## [Goal of the exercise]
Using the data beneath this instruction, retype only the lines from the one that contains "Co 2.829 11.802 12.913" down to the one that contains "Ni 1.187 3.072 16.998", both included, exactly as they appear.

## [Stored data]

Relaxed surfaces of Co17Ni12 (I-43m)

Miller indices refer to the conventional cell with roughly a = 8.6 Å. A slab's termination, or an adsorbate's site, needn't be the most stable one. Unless it was free, the lattice is the bulk crystal's, which may come from another functional.

A (310) slab (68 Co and 48 Ni atoms, net moment 162.7 μB), relaxed in r2SCAN with the first 47 atoms held:
116
Lattice="8.5674 0 0 -4.2837 13.5463 0 0 0 26.1307" pbc="T T F"
Ni 5.495 0.317 10.993
Co -0.784 6.926 11.022
Ni -0.353 9.304 11.122
Co 7.077 4.476 11.18
Co -2.793 8.951 11.299
Co -1.868 11.333 11.348
Ni 4.636 4.652 11.533
Co 0.784 3.375 11.558
Ni 3.072 0.094 11.662
Ni 3.072 2.616 11.759
Ni 0.353 11.603 11.889
Co -3.5 12.881 11.864
Co 2.415 4.923 12.074
Co 1.491 7.304 12.123
Co 2.793 11.78 12.242
Ni 3.931 6.951 12.299
Ni 5.495 2.393 12.429
Co 3.5 9.33 12.4
Co 6.152 6.41 12.57
Ni 7.356 0.637 12.749
Co 5.068 10.817 12.895
Ni 1.212 1.306 12.972
Co -0.784 2.879 13.045
Co 0 5.419 13.065
Co -0.784 7.958 13.085
Co 5.068 0.02 13.235
Ni 1.212 9.531 13.159
Ni -1.212 10.2 13.382
Co 6.152 4.427 13.561
Co 3.5 1.508 13.731
Ni 5.495 8.444 13.702
Ni 3.931 3.886 13.832
Co -1.491 12.603 13.889
Co 1.491 3.533 14.008
Co 2.415 5.914 14.057
Ni -3.931 12.78 14.242
Co 0.784 11.503 14.267
Ni 3.072 8.221 14.371
Ni 3.072 10.744 14.469
Ni 4.636 6.185 14.598
Co 0.784 7.462 14.573
Co 5.774 1.886 14.832
Co 2.415 13.05 14.783
Ni -0.353 1.533 15.008
Co -1.491 6.361 14.951
Co -0.784 3.911 15.109
Ni -3.072 10.52 15.138
Ni -3.022 13.322 7.33
Co 3.669 0.254 7.62
Ni -1.302 11.562 7.564
Ni 1.067 12.035 7.695
Co 4.28 2.631 7.939
Co 4.958 10.981 7.99
Co 1.91 1.974 8.14
Co 3.341 12.557 8.155
Ni -0.34 1.267 8.492
Co 6.629 3.113 8.511
Co 5.815 0.768 8.648
Co 2.795 10.035 8.61
Co 5.081 8.739 8.782
Ni 0.358 10.024 8.863
Co 4.897 4.747 9.057
Ni -1.274 5.468 9.075
Ni -1.221 8.054 9.131
Ni 0.283 3.464 9.244
Co -1.902 10.272 9.384
Co -2.744 12.754 9.514
Co 2.714 3.7 9.647
Ni -0.34 12.38 9.603
Co 3.459 1.218 9.679
Ni 1.197 7.808 9.706
Co 1.892 11.819 9.878
Ni 3.107 6.076 10.099
Co 5.088 2.744 10.173
Ni 5.481 6.721 10.228
Co 3.513 8.324 10.283
Co 3.51 13.38 10.35
Ni 1.197 1.422 10.44
Co 0.849 5.456 10.36
Co 4.265 10.866 10.382
Ni 7.328 2.081 10.676
Co 1.856 9.803 10.857
Co 1.853 1.047 15.271
Ni -1.244 8.769 15.428
Ni 1.21 9.418 15.663
Co -0.016 13.523 15.744
Co 0.841 5.382 15.765
Co -0.78 11.012 15.771
Co 3.514 2.521 15.851
Ni 5.483 4.118 15.908
Ni 3.098 4.767 16.02
Co 5.061 8.11 15.983
Co -2.392 12.578 16.241
Ni 1.197 3.04 16.424
Co 2.72 7.142 16.464
Co 3.466 9.601 16.479
Ni 3.954 11.989 16.516
Co 1.546 11.615 16.633
Co 6.673 0.567 16.742
Ni 0.285 7.381 16.875
Ni 7.353 2.782 17.006
Co 4.941 6.081 17.01
Ni -1.244 5.329 17.076
Ni 0.363 0.826 17.262
Co 5.086 2.093 17.345
Co 2.805 0.808 17.513
Co -1.916 7.732 17.541
Co -2.752 10.083 17.462
Ni -0.334 9.595 17.619
Co 1.882 8.889 17.965
Co -0.951 11.849 17.975
Co 0.684 13.41 18.138
Ni -3.211 12.36 18.421
Co 3.64 10.612 18.485
Ni 2.978 12.808 18.547
Ni 1.229 11.089 18.822

A (100) slab (51 Co and 36 Ni atoms, net moment 122.2 μB), relaxed in r2SCAN:
87
Lattice="8.5674 0 0 0 8.5674 0 0 0 26.3241" pbc="T T F"
Co 7.727 0.841 7.038
Co 0.841 7.727 7.038
Co 5.862 2.705 7.585
Co 2.705 5.862 7.585
Ni 5.472 0.353 7.798
Ni 8.214 3.096 7.798
Ni 0.353 5.472 7.798
Ni 3.096 8.214 7.798
Co 3.572 1.946 8.018
Co 1.946 3.572 8.018
Co 6.622 4.995 8.018
Co 4.995 6.622 8.018
Ni 1.248 1.248 8.374
Ni 7.319 7.319 8.374
Co 4.284 4.284 8.878
Ni 7.372 1.196 9.229
Ni 1.196 7.372 9.229
Co 5.041 1.872 9.695
Co 6.695 3.527 9.695
Co 1.872 5.041 9.695
Co 3.527 6.695 9.695
Ni 3.078 0.369 10.1
Ni 0.369 3.078 10.1
Ni 8.198 5.49 10.1
Ni 5.49 8.198 10.1
Co 2.79 2.79 10.333
Co 5.778 5.778 10.333
Co 0.794 0.794 10.686
Co 7.773 7.773 10.686
Co 5.065 3.503 11.315
Co 3.503 5.065 11.315
Co 7.078 1.49 11.647
Co 1.49 7.078 11.647
Ni 4.638 1.209 11.969
Ni 7.358 3.93 11.969
Ni 1.209 4.638 11.969
Ni 3.93 7.358 11.969
Co 2.4 0.78 12.372
Co 0.78 2.4 12.372
Co 7.788 6.168 12.372
Co 6.168 7.788 12.372
Ni 3.063 3.063 12.8
Ni 5.504 5.504 12.8
Co 0 0 13.162
Ni 5.504 3.063 13.524
Ni 3.063 5.504 13.524
Co 6.168 0.78 13.952
Co 7.788 2.4 13.952
Co 0.78 6.168 13.952
Co 2.4 7.788 13.952
Ni 3.93 1.209 14.355
Ni 1.209 3.93 14.355
Ni 7.358 4.638 14.355
Ni 4.638 7.358 14.355
Co 1.49 1.49 14.677
Co 7.078 7.078 14.677
Co 3.503 3.503 15.009
Co 5.065 5.065 15.009
Co 7.773 0.794 15.638
Co 0.794 7.773 15.638
Co 5.778 2.79 15.991
Co 2.79 5.778 15.991
Ni 5.49 0.369 16.224
Ni 8.198 3.078 16.224
Ni 0.369 5.49 16.224
Ni 3.078 8.198 16.224
Co 3.527 1.872 16.629
Co 1.872 3.527 16.629
Co 6.695 5.041 16.629
Co 5.041 6.695 16.629
Ni 1.196 1.196 17.095
Ni 7.372 7.372 17.095
Co 4.284 4.284 17.446
Ni 7.319 1.248 17.95
Ni 1.248 7.319 17.95
Co 4.995 1.946 18.306
Co 6.622 3.572 18.306
Co 1.946 4.995 18.306
Co 3.572 6.622 18.306
Ni 3.096 0.353 18.526
Ni 0.353 3.096 18.526
Ni 8.214 5.472 18.526
Ni 5.472 8.214 18.526
Co 2.705 2.705 18.739
Co 5.862 5.862 18.739
Co 0.841 0.841 19.286
Co 7.727 7.727 19.286

A (310) slab (68 Co and 48 Ni atoms, net moment 163.8 μB), relaxed in r2SCAN:
116
Lattice="8.5674 0 0 -4.2837 13.5463 0 0 0 24.7599" pbc="T T F"
Co 0.528 10.1 7.163
Ni 2.765 13.539 7.234
Ni 4.401 8.816 7.336
Co 6.339 2.19 7.409
Co 5.829 4.592 7.632
Co -0.902 6.58 7.606
Ni -0.381 4.174 7.738
Co -1.704 9.022 7.694
Ni -3.097 13.184 7.762
Co 1.94 3.686 7.935
Co 3.752 0.269 8.114
Co 0.759 8.094 8.098
Ni -1.191 11.513 8.094
Co 3.547 5.249 8.258
Co 5.137 10.815 8.29
Ni 1.213 12.034 8.278
Ni 5.465 6.836 8.428
Co 4.249 2.753 8.492
Ni 3.02 7.501 8.716
Co 1.941 1.638 8.783
Ni 1.203 5.774 8.805
Co 3.564 12.28 8.945
Ni -0.356 1.203 8.95
Co 2.748 9.925 8.997
Co 5.792 0.759 9.277
Co 6.717 3.169 9.366
Ni 0.359 10.059 9.507
Ni -1.192 5.507 9.646
Co 5.065 8.836 9.56
Ni -1.19 8.018 9.752
Ni 0.411 3.412 9.857
Co 5.044 4.751 9.86
Co -1.892 10.363 10.065
Co -2.691 12.759 10.06
Co 3.554 1.172 10.303
Co 2.8 3.652 10.266
Ni -0.297 12.389 10.256
Ni 1.217 7.796 10.371
Co 1.937 11.793 10.519
Ni 3.103 6.051 10.682
Co 5.095 2.682 10.905
Ni 5.512 6.734 10.954
Co 3.502 8.296 11.024
Co 4.337 10.83 11.046
Co 3.57 13.374 10.98
Ni 1.259 1.4 11.113
Co 0.827 5.419 11.121
Ni 7.415 2.061 11.359
Co 1.895 9.824 11.517
Ni 5.583 0.307 11.641
Co -0.741 6.886 11.7
Co 7.112 4.454 11.847
Ni -0.345 9.299 11.774
Co -2.773 8.96 12.007
Co -1.849 11.35 12.039
Co 0.811 3.374 12.244
Ni 4.677 4.662 12.244
Ni 3.121 0.109 12.322
Ni 3.121 2.6 12.438
Ni 0.394 11.594 12.515
Co -3.473 12.881 12.516
Co 2.435 4.905 12.721
Co 1.511 7.296 12.753
Co 2.829 11.802 12.913
Ni 3.939 6.957 12.986
Ni 5.583 2.402 13.119
Co 3.542 9.37 13.06
Co 6.178 6.432 13.243
Ni 7.415 0.648 13.401
Ni 1.259 1.309 13.647
Co 5.111 10.836 13.639
Co 0.053 5.425 13.714
Co -0.782 7.959 13.736
Co -0.713 2.881 13.78
Ni 1.228 9.522 13.806
Co 5.095 0.027 13.855
Ni -1.181 10.205 14.078
Co 6.221 4.462 14.241
Ni 5.5 8.459 14.389
Co 3.554 1.537 14.457
Ni 3.986 3.867 14.504
Co -1.484 12.604 14.494
Co 1.592 3.496 14.7
Co 2.392 5.893 14.695
Co 0.76 11.504 14.9
Ni -3.872 12.844 14.903
Ni 3.093 8.237 15.008
Ni 3.092 10.749 15.114
Co 0.781 7.419 15.2
Ni 4.643 6.197 15.253
Co 2.433 13.086 15.394
Co 5.792 1.95 15.483
Ni -0.356 1.507 15.81
Co -0.72 3.976 15.815
Co -1.535 6.33 15.762
Co 1.941 1.071 15.977
Ni -1.264 8.754 16.044
Ni -3.081 10.482 15.955
Ni 1.181 9.419 16.331
Co -0.035 13.503 16.268
Ni 5.497 4.222 16.482
Co 0.854 5.441 16.47
Co -0.736 11.006 16.502
Co 3.752 2.44 16.646
Ni 3.093 4.743 16.666
Co 5.042 8.161 16.662
Co -2.344 12.57 16.825
Ni 1.187 3.072 16.998
Ni 3.903 12.081 17.022
Co 2.58 7.233 17.066
Co 1.546 11.663 17.128
Co 3.382 9.675 17.154
Co 6.339 0.519 17.351
Ni 0.117 7.439 17.424
Ni 7.048 2.716 17.526
Co 4.812 6.155 17.597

## [Result for this task]
Co 2.829 11.802 12.913
Ni 3.939 6.957 12.986
Ni 5.583 2.402 13.119
Co 3.542 9.37 13.06
Co 6.178 6.432 13.243
Ni 7.415 0.648 13.401
Ni 1.259 1.309 13.647
Co 5.111 10.836 13.639
Co 0.053 5.425 13.714
Co -0.782 7.959 13.736
Co -0.713 2.881 13.78
Ni 1.228 9.522 13.806
Co 5.095 0.027 13.855
Ni -1.181 10.205 14.078
Co 6.221 4.462 14.241
Ni 5.5 8.459 14.389
Co 3.554 1.537 14.457
Ni 3.986 3.867 14.504
Co -1.484 12.604 14.494
Co 1.592 3.496 14.7
Co 2.392 5.893 14.695
Co 0.76 11.504 14.9
Ni -3.872 12.844 14.903
Ni 3.093 8.237 15.008
Ni 3.092 10.749 15.114
Co 0.781 7.419 15.2
Ni 4.643 6.197 15.253
Co 2.433 13.086 15.394
Co 5.792 1.95 15.483
Ni -0.356 1.507 15.81
Co -0.72 3.976 15.815
Co -1.535 6.33 15.762
Co 1.941 1.071 15.977
Ni -1.264 8.754 16.044
Ni -3.081 10.482 15.955
Ni 1.181 9.419 16.331
Co -0.035 13.503 16.268
Ni 5.497 4.222 16.482
Co 0.854 5.441 16.47
Co -0.736 11.006 16.502
Co 3.752 2.44 16.646
Ni 3.093 4.743 16.666
Co 5.042 8.161 16.662
Co -2.344 12.57 16.825
Ni 1.187 3.072 16.998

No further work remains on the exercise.